**PROBLEM TO WORK ON:** Report how many lines in the records below hold the word "with". Add nothing to the number.

☆ ☆ ☆

Relaxed structures from a DFT study of atomic Ti adsorbed on Si-terminated C54-TiSi2(111)

They can include metastable forms and reference structures, such as a clean host or a free molecule. Learned potentials proposed many of the starting structures, and made any amorphous part.

A slab (Si48Ti25, net moment 0.8 μB), relaxed in rev-vdW-DF2 with the first 30 atoms held:
73
Lattice="11.8869 0 0 -3.2621 11.4608 0 0 0 22.5" pbc="T T F"
Si 0.07 2.651 6
Si 6.014 2.651 6
Si 2.945 6.471 6
Si 8.889 6.471 6
Si -0.123 10.292 6
Si 5.82 10.292 6
Si 3.042 1.896 6.934
Si 8.986 1.896 6.934
Si -0.026 5.716 6.934
Si 5.917 5.716 6.934
Si 2.849 9.536 6.934
Si 8.792 9.536 6.934
Ti 5.072 0.384 7.256
Ti 11.016 0.384 7.256
Ti 2.004 4.204 7.256
Ti 7.947 4.204 7.256
Ti -1.065 8.024 7.256
Ti 4.879 8.024 7.256
Ti -0.968 3.448 8.19
Ti 4.975 3.448 8.19
Ti 1.907 7.269 8.19
Ti 7.85 7.269 8.19
Ti -1.162 11.089 8.19
Ti 4.782 11.089 8.19
Si 1.062 1.936 8.512
Si 7.005 1.936 8.512
Si 3.937 5.757 8.512
Si 9.88 5.757 8.512
Si 0.868 9.577 8.512
Si 6.812 9.577 8.512
Si -2.101 8.852 9.446
Si 3.989 1.208 9.46
Si 9.946 1.215 9.46
Si 0.928 5.029 9.463
Si 6.863 5.015 9.457
Si 3.802 8.847 9.46
Si 2.923 3.455 9.737
Si 8.866 3.453 9.73
Si -0.134 7.269 9.745
Si 5.777 7.252 9.736
Si 2.722 11.091 9.723
Si 8.669 11.09 9.736
Si -0.044 2.701 10.543
Si 2.83 6.515 10.541
Si 8.774 6.494 10.546
Si -0.256 10.321 10.528
Si 5.883 2.694 10.551
Si 5.68 10.354 10.552
Ti 7.721 8.816 10.957
Ti 1.988 1.167 11.147
Ti 4.886 5.016 11.147
Ti 1.795 8.82 11.126
Ti 7.943 1.19 11.162
Ti -1.078 5.013 11.155
Ti 10.882 0.431 11.909
Ti 4.931 0.453 11.884
Ti 1.862 4.277 11.902
Ti 7.817 4.254 11.897
Ti -1.224 8.104 11.893
Ti 4.779 8.106 11.923
Si 9.767 2.738 12.259
Si 3.81 2.758 12.26
Si 0.727 6.574 12.29
Si 3.611 10.378 12.259
Si 6.725 6.591 12.363
Si -2.37 10.378 12.398
Si 0.207 2.608 12.907
Si 6.14 2.64 12.918
Si 9.081 6.369 12.949
Si 3.073 6.46 12.898
Si 0.023 10.253 12.87
Si 5.91 10.292 12.969
Ti 7.877 8.718 13.46

A slab (Si48Ti25, net moment 1.4 μB), relaxed in rev-vdW-DF2 with the first 30 atoms held:
73
Lattice="11.8869 0 0 -3.2621 11.4608 0 0 0 22.5" pbc="T T F"
Si 0.07 2.651 6
Si 6.014 2.651 6
Si 2.945 6.471 6
Si 8.889 6.471 6
Si -0.123 10.292 6
Si 5.82 10.292 6
Si 3.042 1.896 6.934
Si 8.986 1.896 6.934
Si -0.026 5.716 6.934
Si 5.917 5.716 6.934
Si 2.849 9.536 6.934
Si 8.792 9.536 6.934
Ti 5.072 0.384 7.256
Ti 11.016 0.384 7.256
Ti 2.004 4.204 7.256
Ti 7.947 4.204 7.256
Ti -1.065 8.024 7.256
Ti 4.879 8.024 7.256
Ti -0.968 3.448 8.19
Ti 4.975 3.448 8.19
Ti 1.907 7.269 8.19
Ti 7.85 7.269 8.19
Ti -1.162 11.089 8.19
Ti 4.782 11.089 8.19
Si 1.062 1.936 8.512
Si 7.005 1.936 8.512
Si 3.937 5.757 8.512
Si 9.88 5.757 8.512
Si 0.868 9.577 8.512
Si 6.812 9.577 8.512
Si -2.169 8.869 9.412
Si 3.991 1.212 9.464
Si 9.932 1.211 9.458
Si 0.938 5.012 9.458
Si 6.866 5.024 9.46
Si 3.808 8.852 9.46
Si 2.929 3.455 9.739
Si 8.861 3.457 9.738
Si -0.128 7.238 9.707
Si 5.799 7.268 9.726
Si 2.722 11.09 9.742
Si 8.669 11.107 9.73
Si -0.047 2.695 10.544
Si 5.888 2.701 10.543
Si 2.838 6.518 10.519
Si 5.695 10.341 10.545
Si 8.756 6.509 10.576
Si -0.246 10.336 10.59
Ti 1.986 1.184 11.137
Ti 7.931 1.182 11.134
Ti -1.073 4.995 11.113
Ti 4.868 5.011 11.146
Ti 1.804 8.805 11.14
Ti 7.737 8.83 11.12
Ti -1.23 8.112 11.738
Ti 4.921 0.441 11.909
Ti 10.883 0.443 11.901
Ti 1.86 4.283 11.904
Ti 7.821 4.287 11.922
Ti 4.748 8.101 11.882
Si 9.76 2.75 12.256
Si 3.806 2.752 12.269
Si 6.721 6.598 12.268
Si -2.319 10.373 12.28
Si 3.606 10.383 12.278
Si 0.656 6.539 12.434
Si 0.2 2.624 12.907
Si 6.148 2.618 12.902
Si 3.039 6.487 12.871
Si 5.948 10.264 12.902
Si 9.079 6.454 12.979
Si 0.08 10.18 13.01
Ti -0.805 7.944 14.053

☆ ☆ ☆

**ANSWER BOX:** 2